■ **REQUIRED WORK**: Look below for the line containing "0.628 states/eV per atom" and the line containing "meV per atom"; repeat exactly those two lines and all lines between them, and nothing else.

■ **GIVEN RECORDS**:

Computed values

compound	symmetry	case	functional	remark	result
W$_2$Mo$_2$Co	P1	-	EAM (force field)	-	V/N 15.3 Å^3/atom
MgTiTa$_2$O$_8$	C2	$\mathrm{Vac_{Ta}}^{0}$ defect (8-fold site), supercell size: 48 atoms	HSE	-	calculated width of the largest electronic gap close to E$_F$ 2.272 eV; calculated highest occupied to lowest unoccupied eigenvalue gap 1.535 eV; net spin magnetisation per cell 1 Bohr magnetons; largest single-site spin moment (m$_{max}$) 0.784 Bohr magnetons
LaTl$_5$S$_4$	P-1	-	DFT-LDA	-	calculated width of the largest electronic gap close to E$_F$ 0.672 eV; calculated highest occupied to lowest unoccupied eigenvalue gap 0.672 eV
Ca$_2$BeN$_2$	I4/mmm	$\mathrm{C_{N}}$ defect, 1 out of 10	HSE	doubtful: it includes the strain energy of another functional's geometry	ΔE$_{sub}$ 4.18 eV
Cs2NaMnH6	P-3m1	neutral Na vacancy, 60-atom cell	HISS	doubtful	calculated width of the largest electronic gap close to E$_F$ 2.431 eV
ordered Ta$_{0.75}$Nb$_{0.25}$Mo	P4/mmm	$\mathrm{Zr_{Ta}}$ defect (site 3 of 3), 1 out of 12	HSE	-	DOS within ~0.4 eV of E$_F$ 0.661 states/eV per atom
CaSnTeO$_6$(11-20) surface	P312	film thickness 10.6 Å	HSE	-	γ$_{surf}$ 1.39 J m-2
Pd$_4$As	P-42$_1$c	-	HSE	-	DOS within ~0.2 eV of E$_F$ 0.437 states/eV per atom
BaSrMgH$_6$	P3m1	-	r2SCAN+D3(BJ)	-	absorption edge at α = 10 μm⁻¹ 4.079 eV; reflectance at 589 nm 13.85 %; refractive index at a wavelength of 589 nm 2.185; Im(ñ) at 589 nm 0.000; refractive index at a wavelength of 193 nm 1.926; Im(ñ) at 193 nm 1.605
BiSb$_3$SeTe$_5$	Cm	-	PET-OMAD-S+D3(BJ) (machine-learned potential)	-	lowest zone-centre optic mode frequency (negative when imaginary) 41.69 cm-1
Sr$_2$AuBiO$_6$	C2/m	$\mathrm{Bi_{i}}^{0}$ defect, supercell size: 50 atoms	DSH	-	calculated highest occupied to lowest unoccupied eigenvalue gap 1.779 eV; net spin magnetisation per cell 1 Bohr magnetons; largest single-site spin moment (m$_{max}$) 0.245 Bohr magnetons
InGa$_2$PAs$_2$	P3m1	$\mathrm{C_{P}}$ defect (site 2 of 2), 1 out of 8	HSE	-	calculated width of the largest electronic gap close to E$_F$ 0.804 eV; calculated highest occupied to lowest unoccupied eigenvalue gap 0.000 eV
BaVNiAs$_2$	I-4m2	-	r²SCAN	-	total magnetic moment per atom 0.23 μB per atom
CsMg$_2$Cd$_2$As$_3$	Pmmm	$\mathrm{Cd_{As}}^{0}$ defect (8-fold site), supercell size: 32 atoms	r2SCAN+rVV10	doubtful	net spin magnetisation per cell 0.473 Bohr magnetons; largest single-site spin moment (m$_{max}$) 0.043 Bohr magnetons
La$_2$Cr$_2$C$_3$	C2/m	$\mathrm{Mo_{Cr}}$ defect, 1 out of 8	DFT-LDA	-	DOS within ~0.4 eV of E$_F$ 0.654 states/eV per atom
Ti4InBiN2	P-6m2	-	GGA-PBEsol	-	DOS within ~0.4 eV of E$_F$ 0.628 states/eV per atom
BeTlCl$_3$	C2/m	-	PET-OMat-S (machine-learned potential)	-	lowest zone-centre optic mode frequency (negative when imaginary) 22.63 cm-1
SrCa$_2$V$_2$O$_8$	C2/m	-	DFT-LDA	doubtful: it includes the strain energy of another functional's geometry	energy of mixing ΔE$_{mix}$ (reference states: Ca$_3$V$_2$O$_8$ and Sr$_3$V$_2$O$_8$, both in space group C2/m) -2.229 meV per atom
barium silicide (BaSi$_2$)	C2/m	(0 1 0) face, film thickness 4.2 Å	HSE	doubtful: it includes the strain energy of another functional's geometry	γ$_{surf}$ 0.60 J m-2
Ta$_5$Si$_3$N	P6$_3$/mcm	$\mathrm{Vac_{Si}}^{0}$ defect, supercell size: 36 atoms	GGA-PBEsol	-	DOS within ~0.4 eV of E$_F$ 0.420 states/eV per atom
V$_3$B$_2$	P4/mbm	$\mathrm{Sc_{V}}$ defect (12-fold site), 1 out of 18	AM05	-	DOS within ~0.4 eV of E$_F$ 0.483 states/eV per atom
CoAgAl2	Fm-3m	(110) surface, 6.4 Å film	GGA-PBEsol	-	DOS within ~0.2 eV of E$_F$ 0.570 states/eV per atom
rhombohedral lanthanum gallium oxide	R-3c	$\mathrm{Cr_{Ga}}$ defect, 1 out of 8	GGA-PBEsol	-	ΔE$_{sub}$ -0.31 eV
LuAgTe$_2$	P-3m1	$\mathrm{As_{Te}}$ defect, 1 out of 18	HSE	-	calculated width of the largest electronic gap close to E$_F$ 1.310 eV; calculated highest occupied to lowest unoccupied eigenvalue gap 0.000 eV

■ **REPLY TO THE TASK**:
Ti4InBiN2	P-6m2	-	GGA-PBEsol	-	DOS within ~0.4 eV of E$_F$ 0.628 states/eV per atom
BeTlCl$_3$	C2/m	-	PET-OMat-S (machine-learned potential)	-	lowest zone-centre optic mode frequency (negative when imaginary) 22.63 cm-1
SrCa$_2$V$_2$O$_8$	C2/m	-	DFT-LDA	doubtful: it includes the strain energy of another functional's geometry	energy of mixing ΔE$_{mix}$ (reference states: Ca$_3$V$_2$O$_8$ and Sr$_3$V$_2$O$_8$, both in space group C2/m) -2.229 meV per atom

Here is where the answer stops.